[Your task]: From the top of the entries below through the line containing "La0.92Dy0.08Cd3P3 = 0.74 31.4 23.8 2.3", return every line exactly as written, please, and stop there.

*** Opening of Records to process ***

Estimates, from a fitted model

For each compound: ML-estimated energy gap [electron-volts]; ML-estimated rigidity modulus [GPa]; ML-estimated volume per atom [Å^3]; ML-estimated total thermal conductivity [W/(m K)]
BiAsSe4 = 1.04 13.5 26.5 0.75
As6Ga2Mg3Sr3 = 1.18 34.2 24.5 2.0
Y3AgGeTe7 = 0.96 22.8 29.1 0.69
Mg0.3Zn0.7AgPS4 = 2.75 20.0 20.9 0.9
Lu0.64Er0.36VO4 = 3.65 54 13.01 6.3
Rb8Sc2Nb4TeS22 = 1.84 12.3 27.2 0.75
InAsH4O6 = 4.55 22.6 10.43 2.4
LiCoC4O4 = 4.08 11.6 16.15 5.0
Ca2.44Gd1.56Bi3 = 0.19 25.6 31.5 1.6
RbAlCuS3 (Cmcm, #63) = 2.17 15.6 23.6 1.1
GaAs0.97N0.03 = 1.25 46.9 22.3 17
MgSc2O4 = 5.87 79 11.70 11
Sr2NdNbO6 = 3.88 63 14.60 1.8
La0.92Dy0.08Cd3P3 = 0.74 31.4 23.8 2.3
Sr0.75La0.25Ti0.9Fe0.1O3 = 2.53 84 12.20 1.8
Sr3Bi2O6 = 2.95 31.8 17.66 1.6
Neural-network predictions:

According to ML-LDA, AlTa4B5 [Cmcm] has a modulus of rigidity of 203 GPa. At the ML-r²SCAN level, Zr12Mg2La3As3N4O3 [Cmm2] shows a bulk modulus B_0 of 132 GPa. At the ML-r²SCAN+rVV10 level, Si4B30As4P [P-1] shows a modulus of rigidity of 144 GPa. At the ML-r²SCAN level, Lu3Zn on an a-HfO2 substrate (remark: a learned potential made the glass) shows an unrelaxed W_ad of 4.0 J m-2. At the ML-r²SCAN level, InAs(001) with a Ti2Cu3 overlayer shows an interface energy per unit area of -0.2 J m-2. At the ML-r²SCAN+rVV10 level, Zn8Ag [C2/m] shows a modulus of rigidity of 38 GPa. At the ML-r²SCAN+rVV10 level, a (100) slab of LaCa2Rb4Ge2Cl15 [I-4] shows a surface energy σ of 0.3 J m-2. According to an ML model of a learned potential, amorphous As19Se69Te12 has a density of 4.4 g/cm³. At the ML-r²SCAN level, Bi2SrS4 [Cmcm] shows an electronic contribution to the dielectric constant from r2SCAN of 10. At the ML-r²SCAN with hybrid band edges level, amorphous Be0.5Hf0.5O0.91N0.39 on 4H-SiC (remark: a learned potential made the glass; this method failed a lab check) shows a CBM of Be0.5Hf0.5O0.91N0.39 relative to 4H-SiC of 0.5 eV. At the ML-r²SCAN+rVV10 level, Pd2LaBa [Pmmn] shows a formation energy of -0.7 eV per atom. According to an ML model of the study of a defect (r²SCAN+rVV10, against HSE06's band edges), a Cl interstitial in Na2SiTe3 [Cm] (remark: further charges may be stable) has a formation energy of the defect with the Fermi level at mid-gap, under growth conditions that favour it of 1.3 eV. According to an ML model of a dielectric-dependent hybrid with spin–orbit coupling, the NaTa0.25Nb0.75O3/SrTi0.75Ge0.25O3 heterojunction on La0.5Y0.5ScO3(001) (remark: this method failed a lab check) has a VBM of NaTa0.25Nb0.75O3 relative to SrTi0.75Ge0.25O3 of -0.1 eV. According to ML-r²SCAN+rVV10, RhCu2Co3Ba6 [P21] has a predicted E_g of 0.0 eV. According to ML-r²SCAN and r²SCAN+rVV10, GaCuP2O6 [R3] has a total (electronic + ionic) dielectric constant of 8. At the ML-HSE level, Pd2Nb2TaO2F14 [C2/m] shows an electronic contribution to the dielectric constant of 2.7.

*** Close of Records to process ***

[Result of the task]:
Estimates, from a fitted model

For each compound: ML-estimated energy gap [electron-volts]; ML-estimated rigidity modulus [GPa]; ML-estimated volume per atom [Å^3]; ML-estimated total thermal conductivity [W/(m K)]
BiAsSe4 = 1.04 13.5 26.5 0.75
As6Ga2Mg3Sr3 = 1.18 34.2 24.5 2.0
Y3AgGeTe7 = 0.96 22.8 29.1 0.69
Mg0.3Zn0.7AgPS4 = 2.75 20.0 20.9 0.9
Lu0.64Er0.36VO4 = 3.65 54 13.01 6.3
Rb8Sc2Nb4TeS22 = 1.84 12.3 27.2 0.75
InAsH4O6 = 4.55 22.6 10.43 2.4
LiCoC4O4 = 4.08 11.6 16.15 5.0
Ca2.44Gd1.56Bi3 = 0.19 25.6 31.5 1.6
RbAlCuS3 (Cmcm, #63) = 2.17 15.6 23.6 1.1
GaAs0.97N0.03 = 1.25 46.9 22.3 17
MgSc2O4 = 5.87 79 11.70 11
Sr2NdNbO6 = 3.88 63 14.60 1.8
La0.92Dy0.08Cd3P3 = 0.74 31.4 23.8 2.3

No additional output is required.